Aim of the task:
Copy out each line featuring the string "trigonal" from the entries beneath.

*** Opening of Data section ***

DFT results

Q: What does DFT (LDA) give for Zr3CuAl3Si2 (P31m, trigonal) (remark: doubtful: the average over energy may be far from the value at the Fermi level itself, and can even change the other way)?
A: The density of states within about 0.4 eV of the Fermi level is 0.408 states/eV per atom.

Task: estimate the HISS result for the (110) surface of Ni3Bi2Te2 (C2/m) (11.3 Å film).
Answer: calculated band gap 0.00 eV

Q: What does HSE06+D3(BJ) give for a Se_S center (3-fold site) in Sb2STe2 (Cm, monoclinic) (1 in every 6 substituted) (remark: doubtful: the cell isn't fully relaxed)?
A: The substitution energy is -0.06 eV.

Q: What does DFT-PBEsol give for hexagonal SrNiO3?
A: The energy of formation is -1.76 eV per atom.

Task: estimate the DFT-HSE06 result for the HfTi4MoN6 (100) surface (C2/m, monoclinic) (9.1 Å thin film) (remark: doubtful: it includes the strain energy of another functional's geometry).
Answer: surface energy 2.53 J/m²

Q: What does r2SCAN+SOC give for the In5Al (100) surface (Cmmm, orthorhombic) (10.1 Å thin film) (remark: doubtful)?
A: The density of states within about 0.2 eV of the Fermi level is 0.365 states/eV per atom.

Task: estimate the GFN1-xTB (tight binding) result for an I_Se center (4-fold site) in Ti3Se4 (P63/m, hexagonal) (1 in every 16 substituted).
Answer: density of states within about 0.4 eV of the Fermi level 2.911 states/eV per atom

Q: What does DFT-PBEsol give for the ErAg2In (110) surface (Fm-3m, cubic) (9.7 Å thin film)?
A: The surface energy is 1.00 J/m².

Task: estimate the DFT-HSE06 result for a La_Ta center in TaMoN (P4/nmm, tetragonal) (1 in every 8 substituted).
Answer: density of states within about 0.4 eV of the Fermi level 0.203 states/eV per atom

Task: estimate the DFT-HSE06 result for BaPbMgN6Ge6O6 (R3).
Answer: volume 16.2 Å³ per atom

Q: What does r2SCAN+SOC give for the Zn2In3 (100) surface (P4/mbm, tetragonal) (14.4 Å thin film)?
A: The density of states within about 0.2 eV of the Fermi level is 0.337 states/eV per atom.

Q: What does DFT-r2SCAN give for a neutral Vac_I center in RbGeBr2I (P21/m, monoclinic) (simulation box of 30 atoms)?
A: The net spin moment of the cell is 1 μB and the largest spin moment on one atom is 0.350 μB.

Q: What does DFT-HSE06 give for a Sb_Al center in rock-salt AlN (1 in every 27 substituted)?
A: The calculated widest gap near the Fermi level is 3.321 eV and the calculated gap between filled and empty levels is 3.321 eV.
In the lab, undoped AlN (P63mc) shows a band gap of 6.28 eV.

Q: What does DFT (LDA) give for a (010) film of CrIrNi (thickness: approx. 8 Å, indexing: ordered cell, substitution: Mn for outermost Cr) (remark: doubtful)?
A: The calculated band gap is 0.00 eV.

Task: estimate the optPBE-vdW result for ZnSi34C35 (R3) (remark: doubtful: the moment doesn't fit the electron count, so bands are partly filled on this k-mesh).
Answer: largest spin moment on one atom 0.143 μB

Q: What does PET-OMat-S (machine-learned potential) give for the (100) surface of SrRuSn3 (I4mm) (9.6 Å film)?
A: The surface energy is 0.65 J/m².

Q: What does DFT-HSE06 give for Ba4Sc3O10 (I4/mmm, tetragonal)?
A: The density of states within about 0.4 eV of the Fermi level is 0.720 states/eV per atom.

Q: What does r2SCAN+D3(BJ) give for TiZr2TaSe8 (C2/m, monoclinic)?
A: The volume is 23.7 Å³ per atom.

Q: What does DFT-PBEsol give for the In2GaAs2Sb (100) surface (I-4m2, tetragonal) (4.3 Å thin film)?
A: The surface energy is 0.44 J/m².

Task: estimate the BEEF-vdW result for Cu2HgSnSeS3 (Cm, monoclinic) (remark: doubtful: it includes the strain energy of another functional's geometry).
Answer: energy of formation -0.28 eV per atom

Q: What does rSCAN give for a S_Se center (site 1 of 3) in a sheet of W2Se3Te (8.33% S-doped)?
A: The calculated gap between filled and empty levels is 0.130 eV.

Q: What does DFT-r2SCAN give for a neutral Si_Mo center (site 2 of 4) in W2Mo4C5Si (P3m1, trigonal) (simulation box of 48 atoms)?
A: The density of states within about 0.4 eV of the Fermi level is 0.338 states/eV per atom.

Q: What does DFT-r2SCAN give for the Fe3N2 (001) surface (Pnma, orthorhombic) (11.0 Å thin film)?
A: The surface energy is 1.73 J/m².

Q: What does TM give for the (010) surface of Ca6PdAu5 (Cmmm) (15.1 Å film) (remark: doubtful: it includes the strain energy of another functional's geometry)?
A: The surface energy is 0.81 J/m².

*** Close of Data section ***

Answer to the problem:
Q: What does DFT (LDA) give for Zr3CuAl3Si2 (P31m, trigonal) (remark: doubtful: the average over energy may be far from the value at the Fermi level itself, and can even change the other way)?
Q: What does DFT-r2SCAN give for a neutral Si_Mo center (site 2 of 4) in W2Mo4C5Si (P3m1, trigonal) (simulation box of 48 atoms)?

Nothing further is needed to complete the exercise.